**WHAT YOU NEED TO DO**
Your job with the data below: print everything from the line that holds "We ran r2SCAN on Cr3Pt5" down to the line that holds "We ran r2SCAN on a", ends included, exactly, and nothing else.

(INFORMATION PROVIDED)

* Co2Al9 (101)/Li2O (111) junction: r2SCAN+rVV10 (remark: this method failed a lab check: work of separation) ideal work of separation 0.93 J/m^2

When the (1 0 0) facet of WRuNi2 (I4/mmm) (t_film = 5.4 Å) is calculated with WC (remark: doubtful: it includes the strain energy of another functional's geometry), the E_surf is 3.43 J/m².
When W2MoN3 (P-6m2) is calculated with AM05, the density of states within about 0.4 eV of the Fermi energy is 0.517 states/eV per atom.
We ran mBEEF on BaAl2Se2Te2 (Cccm) and found that its conduction-band effective mass is 0.50 m₀.
When Sb6S4Te5 (C2/m) is calculated with rev-vdW-DF2 (remark: doubtful: it includes the strain energy of another functional's geometry), the heat of formation is -0.17 eV atom⁻¹.
When the (1 0 0) facet of BaGa3Al (I4mm) (t_film = 6.8 Å) is calculated with N12, the density of states within about 0.2 eV of the Fermi energy is 0.572 states/eV per atom.
We ran PET-OMat-S (machine-learned potential) on IrCo4 (I4/m) and found that its C44 is 139.6 GPa, its Poisson's ratio (Hill) is 0.212, its polycrystalline longitudinal sound velocity is 4.659 km/s, its transverse elastic wave velocity in the polycrystal is 2.816 km/s and its Θ_D (elastic) is 408.5 K.
We ran PBEsol on a neutral Te vacancy (V(Te)) (next to 3 La, 1 Sc and 2 Y) in La3Y2ScTe6 (C2/m) (36-atom supercell, referenced to the pure elements) and found that its formation enthalpy is 3.75 eV.
We ran r2SCAN on Mg4ZrTiO8 (P-1) and found that its volumetric mass density is 3.534 g/cm3, its mean nearest-neighbour distance is 1.962 angstrom, its cell length a is 5.699 angstrom, its b is 6.005 angstrom, its lattice parameter c is 6.011 angstrom and its mean Zr–neighbor distance (6 nearest neighbors) is 2.110 angstrom.
We ran SOGGA on CuAgSn8 (C222) and found that its V/N is 23.7 Å3/atom.
We ran rev-vdW-DF2 on a 2D form of FePbO3 (R-3) (1L nanosheet) and found that its density of states within about 0.2 eV of the Fermi energy is 0.651 states/eV per atom, its spin polarization near the Fermi level is -100 % and its largest local magnetic moment (spin contribution) is 1.622 μ_B.
When a 2D form of TaSn2S2Se4 (C2/m) (1L nanosheet) is calculated with LDA, the density of states within about 0.2 eV of the Fermi energy is 0.199 states/eV per atom.
We ran HSE06 on the (10-10) facet of V2W7 (P-3m1) (t_film = 3.8 Å) (remark: doubtful: it includes the strain energy of another functional's geometry) and found that its E_surf is 3.65 J/m².
We ran r2SCAN on Cr3Pt5 (Cmmm) and found that its bulk modulus B is 209 GPa.
We ran r2SCAN on a neutral Au vacancy in La2AuCu2 (P4/mbm) (30-atom cell) and found that its average outward breathing displacement of the defect's nearest neighbours is 0.158 angstrom and its displacement d_max of the most displaced host atom is 0.171 angstrom.
When a Mn atom occupying a Ti lattice site (Mn(Ti)) (site 2 of 2) in Ti3MoCo2Si3 (Amm2) (site fraction 1/12) is calculated with HSE06 (remark: doubtful: it relaxed to a cell whose proportions differ from the given one's by over 8%), the density of states within about 0.4 eV of the Fermi energy is 0.269 states/eV per atom, the spin polarization near the Fermi level is 15.96 %, the M_tot per cell is 15.33 μ_B and the largest local magnetic moment (spin contribution) is 3.952 μ_B.
When the (10-10) facet of Mg3Y3PtPd2 (P-62m) (t_film = 6.3 Å) is calculated with r2SCAN, the mean nearest-neighbour distance is 2.783 angstrom, the height difference between the highest and lowest nuclei in the film is 4.840 angstrom and the shortest interatomic distance is 2.688 angstrom.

(End INFORMATION PROVIDED)

**YOUR RESPONSE**
We ran r2SCAN on Cr3Pt5 (Cmmm) and found that its bulk modulus B is 209 GPa.
We ran r2SCAN on a neutral Au vacancy in La2AuCu2 (P4/mbm) (30-atom cell) and found that its average outward breathing displacement of the defect's nearest neighbours is 0.158 angstrom and its displacement d_max of the most displaced host atom is 0.171 angstrom.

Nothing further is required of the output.